**Problem:** The lines needed are those below that contain the word "orthorhombic"; copy each one.

§ §

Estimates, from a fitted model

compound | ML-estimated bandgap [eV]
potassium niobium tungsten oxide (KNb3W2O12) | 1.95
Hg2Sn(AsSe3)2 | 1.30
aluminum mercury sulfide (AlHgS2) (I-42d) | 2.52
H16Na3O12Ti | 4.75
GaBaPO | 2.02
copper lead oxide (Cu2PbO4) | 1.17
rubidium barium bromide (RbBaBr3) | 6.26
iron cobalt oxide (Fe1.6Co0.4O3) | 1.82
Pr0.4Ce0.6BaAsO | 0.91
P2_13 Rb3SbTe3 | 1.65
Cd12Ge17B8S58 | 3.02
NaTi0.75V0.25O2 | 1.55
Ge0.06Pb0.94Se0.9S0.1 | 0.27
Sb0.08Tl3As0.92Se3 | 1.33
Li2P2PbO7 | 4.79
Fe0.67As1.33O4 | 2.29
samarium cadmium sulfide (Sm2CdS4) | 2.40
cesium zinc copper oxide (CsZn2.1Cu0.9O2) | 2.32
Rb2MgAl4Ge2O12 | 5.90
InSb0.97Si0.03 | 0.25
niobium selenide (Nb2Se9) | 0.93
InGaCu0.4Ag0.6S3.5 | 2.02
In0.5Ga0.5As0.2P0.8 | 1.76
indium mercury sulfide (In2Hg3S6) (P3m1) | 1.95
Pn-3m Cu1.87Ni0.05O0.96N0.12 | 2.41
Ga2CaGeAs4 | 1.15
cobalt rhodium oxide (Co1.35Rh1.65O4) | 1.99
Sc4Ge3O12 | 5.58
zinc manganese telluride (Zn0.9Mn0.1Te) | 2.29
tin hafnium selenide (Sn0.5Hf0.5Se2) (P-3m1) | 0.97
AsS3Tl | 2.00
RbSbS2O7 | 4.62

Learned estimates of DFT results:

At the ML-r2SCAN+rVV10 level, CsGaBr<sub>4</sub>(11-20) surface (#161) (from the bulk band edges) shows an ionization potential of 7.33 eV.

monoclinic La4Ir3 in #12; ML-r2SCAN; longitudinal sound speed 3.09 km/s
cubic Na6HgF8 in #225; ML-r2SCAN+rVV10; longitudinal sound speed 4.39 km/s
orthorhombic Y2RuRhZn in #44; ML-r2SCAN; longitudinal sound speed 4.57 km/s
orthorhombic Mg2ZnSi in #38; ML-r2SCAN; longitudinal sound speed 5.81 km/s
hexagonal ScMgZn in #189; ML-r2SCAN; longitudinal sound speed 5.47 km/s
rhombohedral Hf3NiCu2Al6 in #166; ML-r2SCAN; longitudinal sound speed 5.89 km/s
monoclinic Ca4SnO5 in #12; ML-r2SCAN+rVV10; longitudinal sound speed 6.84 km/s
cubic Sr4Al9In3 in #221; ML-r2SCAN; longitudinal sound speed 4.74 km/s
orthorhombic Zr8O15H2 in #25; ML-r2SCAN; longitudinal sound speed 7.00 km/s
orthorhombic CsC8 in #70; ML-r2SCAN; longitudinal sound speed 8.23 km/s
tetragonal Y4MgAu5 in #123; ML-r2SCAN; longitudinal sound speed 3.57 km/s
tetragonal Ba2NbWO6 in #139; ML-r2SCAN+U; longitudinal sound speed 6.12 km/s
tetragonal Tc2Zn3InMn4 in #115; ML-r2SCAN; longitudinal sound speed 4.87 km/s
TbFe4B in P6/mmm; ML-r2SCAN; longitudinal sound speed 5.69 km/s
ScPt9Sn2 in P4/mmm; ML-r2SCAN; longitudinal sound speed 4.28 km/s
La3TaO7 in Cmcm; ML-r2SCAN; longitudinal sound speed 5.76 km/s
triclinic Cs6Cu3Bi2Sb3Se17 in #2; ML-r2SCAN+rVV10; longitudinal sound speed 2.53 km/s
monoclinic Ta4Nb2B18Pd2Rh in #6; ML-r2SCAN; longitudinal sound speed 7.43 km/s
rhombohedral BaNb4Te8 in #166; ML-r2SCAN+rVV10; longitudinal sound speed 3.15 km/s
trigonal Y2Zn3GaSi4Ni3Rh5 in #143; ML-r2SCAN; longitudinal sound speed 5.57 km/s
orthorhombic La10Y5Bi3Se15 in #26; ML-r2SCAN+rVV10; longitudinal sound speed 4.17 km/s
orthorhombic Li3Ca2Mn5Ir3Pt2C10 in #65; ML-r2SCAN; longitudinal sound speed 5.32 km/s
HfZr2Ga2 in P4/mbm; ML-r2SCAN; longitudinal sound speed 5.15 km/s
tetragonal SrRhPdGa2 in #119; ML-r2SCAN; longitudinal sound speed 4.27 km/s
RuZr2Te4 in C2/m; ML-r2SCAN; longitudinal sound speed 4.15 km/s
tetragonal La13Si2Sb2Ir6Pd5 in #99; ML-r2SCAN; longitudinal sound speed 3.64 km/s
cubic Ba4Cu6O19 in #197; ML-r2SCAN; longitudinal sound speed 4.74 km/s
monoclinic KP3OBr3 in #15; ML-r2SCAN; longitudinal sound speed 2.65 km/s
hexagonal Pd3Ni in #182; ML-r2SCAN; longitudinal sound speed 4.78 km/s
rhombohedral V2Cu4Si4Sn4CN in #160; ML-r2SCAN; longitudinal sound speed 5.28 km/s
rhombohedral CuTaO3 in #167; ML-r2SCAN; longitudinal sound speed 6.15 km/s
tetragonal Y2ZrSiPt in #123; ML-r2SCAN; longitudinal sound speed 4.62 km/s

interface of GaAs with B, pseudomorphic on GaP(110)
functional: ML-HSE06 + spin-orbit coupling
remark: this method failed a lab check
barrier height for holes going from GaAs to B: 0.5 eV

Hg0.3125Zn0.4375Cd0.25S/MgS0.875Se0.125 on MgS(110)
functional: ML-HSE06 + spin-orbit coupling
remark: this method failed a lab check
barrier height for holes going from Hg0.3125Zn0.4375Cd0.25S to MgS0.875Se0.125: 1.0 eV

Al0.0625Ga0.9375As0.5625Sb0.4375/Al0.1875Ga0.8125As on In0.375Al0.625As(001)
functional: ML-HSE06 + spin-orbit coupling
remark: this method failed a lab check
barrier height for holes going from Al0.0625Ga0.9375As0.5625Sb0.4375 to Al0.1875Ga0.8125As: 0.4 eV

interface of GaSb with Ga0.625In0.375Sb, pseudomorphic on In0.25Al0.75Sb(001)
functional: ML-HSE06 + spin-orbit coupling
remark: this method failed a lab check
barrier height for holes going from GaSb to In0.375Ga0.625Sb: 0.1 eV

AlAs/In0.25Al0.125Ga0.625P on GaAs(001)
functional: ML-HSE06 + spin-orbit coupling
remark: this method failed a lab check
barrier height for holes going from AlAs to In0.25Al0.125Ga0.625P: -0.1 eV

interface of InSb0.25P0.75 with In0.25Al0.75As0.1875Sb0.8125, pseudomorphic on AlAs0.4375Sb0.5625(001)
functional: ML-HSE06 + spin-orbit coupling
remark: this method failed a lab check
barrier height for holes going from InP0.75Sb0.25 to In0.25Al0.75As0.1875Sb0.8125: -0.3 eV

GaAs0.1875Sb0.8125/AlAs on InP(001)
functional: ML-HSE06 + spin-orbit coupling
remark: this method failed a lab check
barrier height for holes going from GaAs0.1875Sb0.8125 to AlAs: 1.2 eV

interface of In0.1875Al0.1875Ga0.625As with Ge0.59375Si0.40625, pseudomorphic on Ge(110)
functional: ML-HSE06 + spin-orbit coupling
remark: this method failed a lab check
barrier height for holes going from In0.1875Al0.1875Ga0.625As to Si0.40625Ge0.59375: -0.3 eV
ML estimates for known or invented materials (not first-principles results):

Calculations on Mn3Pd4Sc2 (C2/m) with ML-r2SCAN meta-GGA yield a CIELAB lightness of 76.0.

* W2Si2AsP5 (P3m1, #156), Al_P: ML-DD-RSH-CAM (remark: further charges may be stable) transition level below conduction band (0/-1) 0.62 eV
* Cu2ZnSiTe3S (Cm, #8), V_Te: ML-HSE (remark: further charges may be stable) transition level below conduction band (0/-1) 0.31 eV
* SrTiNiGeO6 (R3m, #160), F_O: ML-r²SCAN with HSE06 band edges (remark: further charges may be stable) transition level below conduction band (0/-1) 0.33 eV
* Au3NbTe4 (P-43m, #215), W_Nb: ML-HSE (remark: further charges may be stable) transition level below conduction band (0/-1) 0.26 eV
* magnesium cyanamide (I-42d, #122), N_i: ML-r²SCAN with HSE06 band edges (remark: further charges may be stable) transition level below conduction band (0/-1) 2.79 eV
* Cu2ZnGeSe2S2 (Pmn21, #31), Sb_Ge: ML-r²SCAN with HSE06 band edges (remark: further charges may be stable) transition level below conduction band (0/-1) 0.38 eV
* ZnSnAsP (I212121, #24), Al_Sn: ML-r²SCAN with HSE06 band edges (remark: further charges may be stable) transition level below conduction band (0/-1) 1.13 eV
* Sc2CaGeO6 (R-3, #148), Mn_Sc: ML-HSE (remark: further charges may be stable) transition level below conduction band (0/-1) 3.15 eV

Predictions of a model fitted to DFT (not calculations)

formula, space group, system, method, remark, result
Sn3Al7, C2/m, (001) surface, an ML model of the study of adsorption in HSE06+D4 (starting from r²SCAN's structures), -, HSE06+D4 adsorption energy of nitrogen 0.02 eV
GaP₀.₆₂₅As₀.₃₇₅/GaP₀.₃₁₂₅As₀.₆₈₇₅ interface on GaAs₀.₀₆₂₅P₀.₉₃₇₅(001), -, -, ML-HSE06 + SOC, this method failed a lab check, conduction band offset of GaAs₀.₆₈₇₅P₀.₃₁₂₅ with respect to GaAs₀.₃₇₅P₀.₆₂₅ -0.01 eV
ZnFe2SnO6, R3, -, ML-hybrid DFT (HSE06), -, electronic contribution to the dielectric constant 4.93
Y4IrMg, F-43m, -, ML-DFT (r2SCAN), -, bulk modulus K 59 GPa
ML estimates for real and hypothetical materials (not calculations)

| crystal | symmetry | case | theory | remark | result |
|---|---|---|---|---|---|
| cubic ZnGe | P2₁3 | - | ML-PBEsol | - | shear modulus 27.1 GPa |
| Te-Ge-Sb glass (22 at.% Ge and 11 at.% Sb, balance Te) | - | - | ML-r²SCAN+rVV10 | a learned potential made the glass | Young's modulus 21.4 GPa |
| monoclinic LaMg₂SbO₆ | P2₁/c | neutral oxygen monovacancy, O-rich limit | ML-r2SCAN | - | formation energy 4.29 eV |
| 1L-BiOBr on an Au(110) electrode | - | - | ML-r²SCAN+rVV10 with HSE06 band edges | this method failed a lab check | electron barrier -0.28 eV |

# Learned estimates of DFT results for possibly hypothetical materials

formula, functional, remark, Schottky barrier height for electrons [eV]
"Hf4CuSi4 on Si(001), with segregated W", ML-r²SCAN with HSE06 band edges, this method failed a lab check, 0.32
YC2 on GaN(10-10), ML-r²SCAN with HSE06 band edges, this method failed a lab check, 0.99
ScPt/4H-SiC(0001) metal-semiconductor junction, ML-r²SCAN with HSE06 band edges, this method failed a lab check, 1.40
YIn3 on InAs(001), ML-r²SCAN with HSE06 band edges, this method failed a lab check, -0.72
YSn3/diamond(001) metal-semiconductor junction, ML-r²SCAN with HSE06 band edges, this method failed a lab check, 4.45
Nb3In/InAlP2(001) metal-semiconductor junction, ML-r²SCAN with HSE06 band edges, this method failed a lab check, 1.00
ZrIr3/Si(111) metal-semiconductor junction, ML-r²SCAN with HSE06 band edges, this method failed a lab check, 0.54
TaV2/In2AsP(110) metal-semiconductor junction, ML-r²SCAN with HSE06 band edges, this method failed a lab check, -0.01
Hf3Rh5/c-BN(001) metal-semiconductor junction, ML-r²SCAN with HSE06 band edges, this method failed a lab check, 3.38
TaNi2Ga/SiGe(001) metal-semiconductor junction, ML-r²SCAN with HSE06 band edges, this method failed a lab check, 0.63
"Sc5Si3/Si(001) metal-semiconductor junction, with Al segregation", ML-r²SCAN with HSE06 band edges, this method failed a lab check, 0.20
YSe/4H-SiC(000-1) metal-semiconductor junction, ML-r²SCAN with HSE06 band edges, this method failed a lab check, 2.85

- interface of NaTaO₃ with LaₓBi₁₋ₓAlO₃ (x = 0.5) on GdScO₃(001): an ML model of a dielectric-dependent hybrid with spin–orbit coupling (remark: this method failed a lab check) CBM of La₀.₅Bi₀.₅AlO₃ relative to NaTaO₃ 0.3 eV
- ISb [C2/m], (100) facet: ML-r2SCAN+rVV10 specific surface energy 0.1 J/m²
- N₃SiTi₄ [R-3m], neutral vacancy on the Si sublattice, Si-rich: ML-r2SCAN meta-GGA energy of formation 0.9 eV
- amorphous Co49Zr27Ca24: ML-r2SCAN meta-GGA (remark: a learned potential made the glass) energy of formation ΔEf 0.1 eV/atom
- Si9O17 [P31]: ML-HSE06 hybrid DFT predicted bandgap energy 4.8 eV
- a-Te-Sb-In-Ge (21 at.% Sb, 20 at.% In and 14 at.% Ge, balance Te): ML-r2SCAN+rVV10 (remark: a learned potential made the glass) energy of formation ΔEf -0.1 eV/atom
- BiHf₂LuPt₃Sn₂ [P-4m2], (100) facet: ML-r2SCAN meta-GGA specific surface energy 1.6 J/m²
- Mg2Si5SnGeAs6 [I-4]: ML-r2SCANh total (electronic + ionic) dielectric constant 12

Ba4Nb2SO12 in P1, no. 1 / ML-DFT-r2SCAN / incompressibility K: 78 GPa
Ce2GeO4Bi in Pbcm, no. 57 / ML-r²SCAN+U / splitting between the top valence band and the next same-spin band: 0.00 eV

§ §

**Task result:**
orthorhombic Y2RuRhZn in #44; ML-r2SCAN; longitudinal sound speed 4.57 km/s
orthorhombic Mg2ZnSi in #38; ML-r2SCAN; longitudinal sound speed 5.81 km/s
orthorhombic Zr8O15H2 in #25; ML-r2SCAN; longitudinal sound speed 7.00 km/s
orthorhombic CsC8 in #70; ML-r2SCAN; longitudinal sound speed 8.23 km/s
orthorhombic La10Y5Bi3Se15 in #26; ML-r2SCAN+rVV10; longitudinal sound speed 4.17 km/s
orthorhombic Li3Ca2Mn5Ir3Pt2C10 in #65; ML-r2SCAN; longitudinal sound speed 5.32 km/s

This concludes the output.